**Exercise objective**
Scan the data below for lines holding the word "slab", and copy each line found.

**Exercise inputs**
Relaxed structures: P63/mmc BN(0001) on I4/mmm Ba4As2O(001)

15 cells of BN(0001) on 3 of Ba4As2O(001), with [11-20] along [1-10]; the film is strained by +0.5% and −3.2% in the plane and −0.5% along its normal. The learned potential PET-MAD placed the film on the substrate, for up to three pairs of terminations. DFT then relaxed up to 6 Å on each side of the interface, with the rest of the substrate held and the rest of the film rigid, and the same atoms of each slab alone.

The interface (18 As, 90 B, 36 Ba, 90 N and 9 O atoms), relaxed in r2SCAN+rVV10:
243
Lattice="5.1361 5.1361 0 -10.2722 5.1361 0 0 0 56" pbc="T T F"
Ba 0.001 0.014 6.501
Ba -5.135 5.15 6.501
Ba 0.001 5.15 6.501
As -2.571 2.566 7.233
As 2.565 2.566 7.233
As -2.571 7.702 7.233
O 0.003 0.004 9.065
O -5.133 5.14 9.065
O 0.003 5.14 9.065
Ba -5.139 2.574 9.48
Ba -0.003 2.574 9.48
Ba -7.707 5.139 9.477
Ba -2.571 5.139 9.477
Ba 2.565 5.139 9.477
Ba -5.139 7.71 9.48
As -2.568 2.568 11.97
As 2.568 2.568 11.97
As -2.568 7.704 11.97
Ba 0 0 12.649
Ba -5.136 5.136 12.649
Ba 0 5.136 12.649
Ba -2.568 2.568 15.231
Ba 2.568 2.568 15.231
Ba -2.568 7.704 15.231
As 0 0 15.909
As -5.136 5.136 15.909
As 0 5.136 15.909
Ba -5.136 2.568 18.25
O -2.568 2.568 18.25
Ba 0 2.568 18.25
O 2.568 2.568 18.25
Ba -7.704 5.136 18.25
Ba -2.568 5.136 18.25
Ba 2.568 5.136 18.25
Ba -5.136 7.704 18.25
O -2.568 7.704 18.25
As 0 0 20.592
As -5.136 5.136 20.592
As 0 5.136 20.592
Ba -2.568 2.568 21.27
Ba 2.568 2.568 21.27
Ba -2.568 7.704 21.27
Ba 0 0 23.852
Ba -5.136 5.136 23.852
Ba 0 5.136 23.852
As -2.568 2.568 24.53
As 2.568 2.568 24.53
As -2.568 7.704 24.53
Ba -2.565 5.128 26.923
Ba -5.155 7.711 26.918
Ba 0.023 2.561 26.992
Ba -7.694 5.124 27.012
Ba 2.558 5.166 27.021
Ba -5.142 2.572 27.053
O -0.012 5.13 27.329
O -5.124 5.153 27.306
O -5.134 10.264 27.315
As -2.557 2.598 29.264
As -7.685 7.707 29.256
As -2.6 7.687 29.26
Ba -0.088 5.078 29.904
Ba -5.048 5.252 29.878
Ba -5.122 10.197 29.881
N 0.021 1.107 33.042
N -0.662 3.508 33.045
N 1.049 5.218 33.037
N -1.345 5.9 33.006
B -2.368 6.924 33.025
B 1.403 1.445 33.083
B -1.004 2.128 33.069
N -4.772 2.478 33.115
B -3.391 2.81 33.116
N 1.733 2.819 33.139
B 3.108 3.15 33.072
B -5.796 3.489 33.111
B 0.72 3.833 33.081
B -8.183 4.178 33.079
N -3.059 4.191 33.133
B -1.685 4.522 33.063
N 3.446 4.532 33.07
N -5.458 4.873 33.092
B 4.822 4.864 33.1
B -4.074 5.207 33.127
N -7.855 5.557 33.098
B 2.431 5.556 33.081
B -6.481 5.896 33.109
B 0.031 6.24 33.075
N -3.748 6.584 33.066
N -6.141 7.269 33.097
B -4.765 7.602 33.068
N -2.034 8.297 33.117
N -4.431 8.984 33.053
N -2.375 1.793 33.157
B -0.007 1.087 36.35
N -1.026 2.104 36.349
B 1.705 2.799 36.349
B -0.691 3.482 36.349
N 0.687 3.818 36.346
N -8.215 4.159 36.349
N -1.71 4.5 36.345
B 3.417 4.51 36.349
N 4.796 4.845 36.341
B 1.021 5.196 36.349
N 2.399 5.528 36.348
B -1.377 5.879 36.347
N 0.001 6.214 36.344
B -3.774 6.566 36.348
N -2.396 6.897 36.346
N -4.793 7.584 36.347
B -2.062 8.275 36.348
B -4.457 8.962 36.346
N 1.371 1.42 36.351
B -2.405 1.77 36.351
B -4.801 2.456 36.352
N -3.422 2.789 36.357
N 3.083 3.132 36.353
N -5.819 3.475 36.355
B -3.088 4.167 36.352
B -5.485 4.853 36.356
N -4.107 5.187 36.35
B -7.883 5.538 36.352
N -6.504 5.87 36.354
B -6.171 7.249 36.351
N -0.033 1.119 39.639
B 1.345 1.453 39.64
N -2.43 1.804 39.639
B -1.052 2.138 39.64
N -4.827 2.489 39.639
B -3.449 2.822 39.64
N 1.679 2.831 39.639
B 3.057 3.165 39.64
B -5.846 3.507 39.64
N -0.718 3.516 39.639
B 0.66 3.849 39.64
B -8.242 4.192 39.64
N -3.115 4.201 39.639
B -1.737 4.534 39.64
N 3.391 4.543 39.639
N -5.512 4.885 39.639
B 4.769 4.877 39.64
B -4.134 5.219 39.64
N 0.994 5.228 39.639
N -7.908 5.57 39.639
B 2.372 5.562 39.64
B -6.53 5.904 39.64
N -1.403 5.913 39.639
B -0.025 6.246 39.64
N -3.8 6.597 39.639
B -2.421 6.931 39.64
N -6.196 7.282 39.639
B -4.818 7.616 39.64
N -2.087 8.309 39.639
N -4.484 8.994 39.639
B -0.028 1.123 42.861
N 1.35 1.456 42.862
B -2.425 1.807 42.861
N -1.047 2.141 42.862
B -4.822 2.492 42.861
N -3.444 2.826 42.862
B 1.684 2.834 42.861
N 3.062 3.168 42.862
N -5.84 3.511 42.862
B -0.713 3.519 42.861
N 0.665 3.853 42.862
N -8.237 4.195 42.862
B -3.11 4.204 42.861
N -1.731 4.538 42.862
B 3.396 4.547 42.861
B -5.507 4.889 42.861
N 4.774 4.88 42.862
N -4.128 5.223 42.862
B 0.999 5.231 42.861
B -7.904 5.574 42.861
N 2.377 5.565 42.862
N -6.525 5.907 42.862
B -1.398 5.916 42.861
N -0.019 6.25 42.862
B -3.795 6.601 42.861
N -2.416 6.935 42.862
B -6.192 7.286 42.861
N -4.813 7.619 42.862
B -2.083 8.313 42.861
B -4.48 8.998 42.861
N -0.03 1.116 46.178
B 1.348 1.45 46.178
N -2.427 1.801 46.178
B -1.049 2.135 46.178
N -4.824 2.485 46.178
B -3.445 2.82 46.178
N 1.682 2.828 46.178
B 3.06 3.162 46.178
B -5.842 3.504 46.178
N -0.715 3.513 46.178
B 0.664 3.847 46.178
B -8.239 4.189 46.178
N -3.112 4.197 46.178
B -1.733 4.532 46.178
N 3.394 4.54 46.178
N -5.509 4.882 46.178
B 4.772 4.874 46.178
B -4.13 5.216 46.178
N 0.997 5.225 46.178
N -7.905 5.567 46.178
B 2.376 5.559 46.178
B -6.527 5.901 46.178
N -1.4 5.909 46.178
B -0.021 6.244 46.178
N -3.796 6.594 46.178
B -2.418 6.928 46.178
N -6.193 7.279 46.178
B -4.815 7.613 46.178
N -2.084 8.306 46.178
N -4.481 8.991 46.178
B -0.002 1.102 49.483
N 1.376 1.436 49.482
B -2.399 1.787 49.483
N -1.021 2.121 49.482
B -4.796 2.471 49.483
N -3.418 2.805 49.482
B 1.71 2.814 49.483
N 3.088 3.148 49.482
N -5.815 3.49 49.482
B -0.687 3.499 49.483
N 0.691 3.833 49.482
N -8.211 4.175 49.482
B -3.084 4.184 49.483
N -1.706 4.517 49.482
B 3.422 4.526 49.483
B -5.481 4.868 49.483
N 4.8 4.86 49.482
N -4.103 5.202 49.482
B 1.025 5.211 49.483
N 2.403 5.545 49.482
B -7.877 5.553 49.483
N -6.499 5.887 49.482
B -1.372 5.896 49.483
N 0.006 6.229 49.482
B -3.769 6.58 49.483
N -2.391 6.914 49.482
B -6.165 7.265 49.483
N -4.787 7.599 49.482
B -2.057 8.292 49.483
B -4.453 8.977 49.483

The strained slab of P63/mmc BN(0001) alone (90 B and 90 N atoms), relaxed in r2SCAN+rVV10:
180
Lattice="5.1361 5.1361 0 -10.2722 5.1361 0 0 0 30.24" pbc="T T F"
N -0.035 1.105 6.888
B 1.343 1.44 6.886
N -2.432 1.79 6.888
B -1.054 2.124 6.886
N -4.828 2.476 6.887
B -3.45 2.81 6.886
N 1.677 2.818 6.888
B 3.055 3.152 6.886
B -5.847 3.494 6.885
N -0.72 3.502 6.888
B 0.658 3.836 6.885
B -8.244 4.179 6.886
N -3.116 4.188 6.887
B -1.738 4.521 6.885
N 3.389 4.53 6.888
N -5.514 4.872 6.888
B 4.768 4.863 6.885
B -4.135 5.206 6.886
N 0.992 5.215 6.888
B 2.371 5.548 6.885
N -7.911 5.557 6.888
B -6.532 5.891 6.886
N -1.404 5.9 6.887
B -0.026 6.234 6.885
N -3.802 6.584 6.888
B -2.423 6.918 6.886
N -6.198 7.269 6.887
B -4.82 7.603 6.885
N -2.09 8.296 6.888
N -4.486 8.981 6.888
B -0.035 1.09 10.189
N 1.344 1.423 10.189
B -2.431 1.774 10.189
N -1.053 2.108 10.189
B -4.828 2.459 10.189
N -3.45 2.793 10.189
B 1.677 2.802 10.189
N 3.056 3.135 10.189
N -5.847 3.477 10.189
B -0.72 3.487 10.189
N 0.659 3.82 10.189
N -8.244 4.163 10.189
B -3.117 4.171 10.189
N -1.738 4.505 10.188
B 3.389 4.514 10.189
N 4.768 4.848 10.189
B -5.513 4.856 10.189
N -4.135 5.19 10.189
B 0.993 5.199 10.189
B -7.91 5.541 10.189
N 2.371 5.532 10.189
N -6.532 5.874 10.189
B -1.404 5.884 10.189
N -0.026 6.217 10.189
B -3.802 6.568 10.189
N -2.423 6.902 10.189
B -6.198 7.253 10.189
N -4.82 7.587 10.188
B -2.089 8.28 10.189
B -4.486 8.965 10.189
N -0.032 1.104 13.511
B 1.346 1.438 13.511
N -2.429 1.789 13.511
B -1.051 2.123 13.511
N -4.826 2.474 13.511
B -3.448 2.807 13.511
N 1.68 2.816 13.511
B 3.058 3.15 13.511
B -5.845 3.492 13.511
N -0.717 3.501 13.511
B 0.661 3.835 13.511
B -8.241 4.177 13.511
N -3.114 4.186 13.511
B -1.736 4.519 13.511
N 3.392 4.528 13.511
N -5.511 4.87 13.511
B 4.77 4.862 13.511
B -4.133 5.204 13.511
N 0.995 5.213 13.511
B 2.373 5.547 13.511
N -7.907 5.555 13.511
B -6.529 5.889 13.511
N -1.402 5.898 13.511
B -0.024 6.232 13.511
N -3.799 6.582 13.511
B -2.42 6.916 13.511
N -6.195 7.267 13.511
B -4.817 7.601 13.511
N -2.087 8.294 13.511
N -4.483 8.979 13.511
B -0.027 1.108 16.733
N 1.351 1.441 16.734
B -2.424 1.792 16.733
N -1.046 2.126 16.734
B -4.821 2.477 16.733
N -3.442 2.811 16.734
B 1.685 2.82 16.733
N 3.063 3.153 16.734
N -5.839 3.496 16.734
B -0.712 3.505 16.733
N 0.666 3.838 16.734
N -8.236 4.18 16.734
B -3.109 4.189 16.733
N -1.731 4.523 16.734
B 3.397 4.532 16.733
B -5.506 4.874 16.733
N 4.775 4.865 16.734
N -4.127 5.208 16.734
B 1 5.216 16.733
B -7.903 5.559 16.733
N 2.378 5.55 16.734
N -6.524 5.893 16.734
B -1.397 5.901 16.733
N -0.018 6.235 16.734
B -3.794 6.586 16.733
N -2.415 6.92 16.734
B -6.191 7.271 16.733
N -4.812 7.604 16.734
B -2.082 8.298 16.733
B -4.479 8.983 16.733
B 1.349 1.435 20.05
B -1.048 2.12 20.05
B -3.444 2.805 20.05
B 3.061 3.147 20.05
B -5.841 3.489 20.05
B 0.664 3.832 20.05
B -8.238 4.174 20.05
B -1.732 4.517 20.05
B 4.773 4.859 20.05
B -4.129 5.202 20.05
B 2.377 5.544 20.05
B -6.526 5.886 20.05
B -0.02 6.229 20.05
B -2.417 6.913 20.05
B -4.814 7.598 20.05
N -0.029 1.101 20.05
N -2.426 1.786 20.05
N -4.823 2.471 20.05
N 1.683 2.813 20.05
N -0.714 3.498 20.05
N -3.111 4.183 20.05
N 3.395 4.525 20.05
N -5.508 4.867 20.05
N 0.998 5.21 20.05
N -7.904 5.552 20.05
N -1.399 5.895 20.05
N -3.795 6.579 20.05
N -6.192 7.264 20.05
N -2.083 8.291 20.05
N -4.48 8.976 20.05
B -0.001 1.087 23.355
N 1.377 1.421 23.354
B -2.398 1.772 23.355
N -1.02 2.106 23.354
B -4.795 2.457 23.355
N -3.417 2.791 23.354
B 1.711 2.799 23.355
N 3.089 3.133 23.354
N -5.814 3.475 23.354
B -0.686 3.484 23.355
N 0.692 3.818 23.354
N -8.21 4.16 23.354
B -3.083 4.169 23.355
N -1.705 4.503 23.354
B 3.423 4.511 23.355
N 4.801 4.845 23.354
B -5.48 4.854 23.355
N -4.102 5.187 23.354
B 1.026 5.196 23.355
B -7.876 5.538 23.355
N 2.404 5.53 23.354
N -6.498 5.872 23.354
B -1.371 5.881 23.355
N 0.007 6.215 23.354
B -3.768 6.566 23.355
N -2.389 6.899 23.354
B -6.164 7.25 23.355
N -4.786 7.584 23.354
B -2.056 8.277 23.355
B -4.452 8.962 23.355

**Problem solution**
15 cells of BN(0001) on 3 of Ba4As2O(001), with [11-20] along [1-10]; the film is strained by +0.5% and −3.2% in the plane and −0.5% along its normal. The learned potential PET-MAD placed the film on the substrate, for up to three pairs of terminations. DFT then relaxed up to 6 Å on each side of the interface, with the rest of the substrate held and the rest of the film rigid, and the same atoms of each slab alone.
The strained slab of P63/mmc BN(0001) alone (90 B and 90 N atoms), relaxed in r2SCAN+rVV10:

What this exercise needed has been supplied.